# [Instructions for the task]
When the line containing "stoichiometric) -30.7 |" appears in the entries below, begin printing there and stop after the line containing "outward) -0.61 Å |"; print each of those lines exactly and no other line.

# [Material for the task]
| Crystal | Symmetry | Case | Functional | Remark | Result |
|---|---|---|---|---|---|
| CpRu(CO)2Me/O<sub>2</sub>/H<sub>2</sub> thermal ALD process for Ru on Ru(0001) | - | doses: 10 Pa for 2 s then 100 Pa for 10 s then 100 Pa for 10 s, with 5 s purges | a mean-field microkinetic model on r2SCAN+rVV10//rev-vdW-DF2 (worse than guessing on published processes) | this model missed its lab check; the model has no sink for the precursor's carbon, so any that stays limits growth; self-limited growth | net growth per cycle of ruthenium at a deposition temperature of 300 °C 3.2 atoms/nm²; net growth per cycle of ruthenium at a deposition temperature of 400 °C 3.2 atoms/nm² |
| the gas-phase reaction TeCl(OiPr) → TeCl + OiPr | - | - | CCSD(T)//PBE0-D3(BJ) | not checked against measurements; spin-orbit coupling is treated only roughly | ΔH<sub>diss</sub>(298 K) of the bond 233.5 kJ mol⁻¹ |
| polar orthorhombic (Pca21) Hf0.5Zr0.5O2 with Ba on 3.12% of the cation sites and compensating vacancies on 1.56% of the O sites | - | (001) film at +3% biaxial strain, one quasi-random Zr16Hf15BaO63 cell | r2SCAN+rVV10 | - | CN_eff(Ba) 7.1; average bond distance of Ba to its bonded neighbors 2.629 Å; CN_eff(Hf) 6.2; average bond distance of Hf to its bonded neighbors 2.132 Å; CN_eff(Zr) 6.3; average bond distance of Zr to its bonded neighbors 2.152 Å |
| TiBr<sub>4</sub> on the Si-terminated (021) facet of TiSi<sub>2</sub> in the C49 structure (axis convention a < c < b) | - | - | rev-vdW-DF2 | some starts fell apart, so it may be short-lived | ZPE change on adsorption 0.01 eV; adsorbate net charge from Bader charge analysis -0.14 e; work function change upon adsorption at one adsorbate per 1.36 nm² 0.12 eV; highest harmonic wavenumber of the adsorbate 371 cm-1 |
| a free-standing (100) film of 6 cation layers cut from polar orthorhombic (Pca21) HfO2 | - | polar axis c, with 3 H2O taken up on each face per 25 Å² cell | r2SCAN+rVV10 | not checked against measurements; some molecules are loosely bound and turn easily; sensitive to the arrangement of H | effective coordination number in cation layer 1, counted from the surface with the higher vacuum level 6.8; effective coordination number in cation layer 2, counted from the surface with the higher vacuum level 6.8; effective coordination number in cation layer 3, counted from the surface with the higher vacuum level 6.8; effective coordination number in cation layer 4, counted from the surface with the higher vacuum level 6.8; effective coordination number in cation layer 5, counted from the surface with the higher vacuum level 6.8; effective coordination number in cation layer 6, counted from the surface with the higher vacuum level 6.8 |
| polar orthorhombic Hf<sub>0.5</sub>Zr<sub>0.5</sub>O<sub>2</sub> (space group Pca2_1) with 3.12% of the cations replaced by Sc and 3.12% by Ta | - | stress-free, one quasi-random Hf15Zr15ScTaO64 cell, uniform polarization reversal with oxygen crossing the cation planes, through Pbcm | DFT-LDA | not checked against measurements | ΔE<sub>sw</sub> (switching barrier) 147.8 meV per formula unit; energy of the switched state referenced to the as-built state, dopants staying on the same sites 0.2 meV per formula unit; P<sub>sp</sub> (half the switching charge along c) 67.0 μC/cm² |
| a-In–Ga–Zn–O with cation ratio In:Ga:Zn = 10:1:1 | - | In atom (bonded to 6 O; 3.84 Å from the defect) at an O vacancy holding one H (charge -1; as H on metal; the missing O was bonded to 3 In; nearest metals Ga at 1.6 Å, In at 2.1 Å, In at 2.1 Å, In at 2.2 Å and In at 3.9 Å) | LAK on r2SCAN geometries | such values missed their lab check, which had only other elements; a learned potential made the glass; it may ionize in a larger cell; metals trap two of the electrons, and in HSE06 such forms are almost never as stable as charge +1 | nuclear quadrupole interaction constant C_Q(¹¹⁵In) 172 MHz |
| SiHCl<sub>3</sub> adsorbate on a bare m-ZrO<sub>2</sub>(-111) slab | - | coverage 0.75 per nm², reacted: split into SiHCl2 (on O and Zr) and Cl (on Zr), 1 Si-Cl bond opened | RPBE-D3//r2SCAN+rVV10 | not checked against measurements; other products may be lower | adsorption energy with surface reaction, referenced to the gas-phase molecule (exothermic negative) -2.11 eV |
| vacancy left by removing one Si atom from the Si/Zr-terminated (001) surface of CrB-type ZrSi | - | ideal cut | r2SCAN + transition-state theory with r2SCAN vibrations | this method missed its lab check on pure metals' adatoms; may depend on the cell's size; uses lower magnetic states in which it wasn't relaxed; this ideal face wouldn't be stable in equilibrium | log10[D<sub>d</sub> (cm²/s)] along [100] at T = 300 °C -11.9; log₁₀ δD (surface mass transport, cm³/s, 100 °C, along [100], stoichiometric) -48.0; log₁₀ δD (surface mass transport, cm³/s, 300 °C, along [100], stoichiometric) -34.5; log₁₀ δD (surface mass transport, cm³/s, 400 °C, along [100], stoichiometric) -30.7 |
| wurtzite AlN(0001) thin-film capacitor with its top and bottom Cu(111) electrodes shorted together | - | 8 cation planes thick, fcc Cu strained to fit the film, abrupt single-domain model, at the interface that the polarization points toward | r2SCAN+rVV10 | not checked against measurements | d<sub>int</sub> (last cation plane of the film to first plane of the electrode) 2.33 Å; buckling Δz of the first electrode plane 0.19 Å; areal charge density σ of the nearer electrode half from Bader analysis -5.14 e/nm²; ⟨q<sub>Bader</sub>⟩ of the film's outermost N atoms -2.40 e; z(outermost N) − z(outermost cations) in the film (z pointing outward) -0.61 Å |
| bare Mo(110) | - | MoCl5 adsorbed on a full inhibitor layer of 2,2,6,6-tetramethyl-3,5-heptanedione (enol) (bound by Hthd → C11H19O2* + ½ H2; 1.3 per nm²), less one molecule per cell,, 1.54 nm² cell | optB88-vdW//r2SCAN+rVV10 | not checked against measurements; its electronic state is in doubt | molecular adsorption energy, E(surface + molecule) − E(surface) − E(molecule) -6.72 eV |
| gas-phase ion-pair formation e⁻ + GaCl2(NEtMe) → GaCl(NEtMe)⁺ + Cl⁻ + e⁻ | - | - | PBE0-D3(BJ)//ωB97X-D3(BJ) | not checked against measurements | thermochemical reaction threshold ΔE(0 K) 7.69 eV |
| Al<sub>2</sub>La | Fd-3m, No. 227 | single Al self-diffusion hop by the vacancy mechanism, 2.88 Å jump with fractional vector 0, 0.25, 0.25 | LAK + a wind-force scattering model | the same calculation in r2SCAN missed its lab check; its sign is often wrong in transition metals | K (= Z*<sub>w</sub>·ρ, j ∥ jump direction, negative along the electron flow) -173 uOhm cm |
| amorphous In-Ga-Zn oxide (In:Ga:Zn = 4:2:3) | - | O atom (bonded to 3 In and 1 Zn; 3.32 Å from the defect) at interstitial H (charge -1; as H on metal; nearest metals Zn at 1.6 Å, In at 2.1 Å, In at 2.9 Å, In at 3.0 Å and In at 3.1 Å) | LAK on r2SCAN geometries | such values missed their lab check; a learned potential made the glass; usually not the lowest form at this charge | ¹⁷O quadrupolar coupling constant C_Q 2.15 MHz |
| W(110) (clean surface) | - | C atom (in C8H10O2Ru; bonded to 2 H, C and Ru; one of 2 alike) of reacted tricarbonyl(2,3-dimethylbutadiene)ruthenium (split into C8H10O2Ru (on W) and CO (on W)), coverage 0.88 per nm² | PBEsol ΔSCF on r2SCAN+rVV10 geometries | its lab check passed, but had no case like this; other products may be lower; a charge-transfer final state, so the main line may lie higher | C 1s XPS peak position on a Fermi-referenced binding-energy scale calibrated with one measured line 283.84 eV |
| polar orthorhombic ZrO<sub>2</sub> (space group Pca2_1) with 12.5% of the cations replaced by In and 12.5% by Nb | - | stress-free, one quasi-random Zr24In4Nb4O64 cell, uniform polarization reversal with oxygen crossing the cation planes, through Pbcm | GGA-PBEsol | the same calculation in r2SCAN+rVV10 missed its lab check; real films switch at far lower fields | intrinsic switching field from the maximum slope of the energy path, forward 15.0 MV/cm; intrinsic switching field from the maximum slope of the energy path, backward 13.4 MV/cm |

# [Expected answer]
| vacancy left by removing one Si atom from the Si/Zr-terminated (001) surface of CrB-type ZrSi | - | ideal cut | r2SCAN + transition-state theory with r2SCAN vibrations | this method missed its lab check on pure metals' adatoms; may depend on the cell's size; uses lower magnetic states in which it wasn't relaxed; this ideal face wouldn't be stable in equilibrium | log10[D<sub>d</sub> (cm²/s)] along [100] at T = 300 °C -11.9; log₁₀ δD (surface mass transport, cm³/s, 100 °C, along [100], stoichiometric) -48.0; log₁₀ δD (surface mass transport, cm³/s, 300 °C, along [100], stoichiometric) -34.5; log₁₀ δD (surface mass transport, cm³/s, 400 °C, along [100], stoichiometric) -30.7 |
| wurtzite AlN(0001) thin-film capacitor with its top and bottom Cu(111) electrodes shorted together | - | 8 cation planes thick, fcc Cu strained to fit the film, abrupt single-domain model, at the interface that the polarization points toward | r2SCAN+rVV10 | not checked against measurements | d<sub>int</sub> (last cation plane of the film to first plane of the electrode) 2.33 Å; buckling Δz of the first electrode plane 0.19 Å; areal charge density σ of the nearer electrode half from Bader analysis -5.14 e/nm²; ⟨q<sub>Bader</sub>⟩ of the film's outermost N atoms -2.40 e; z(outermost N) − z(outermost cations) in the film (z pointing outward) -0.61 Å |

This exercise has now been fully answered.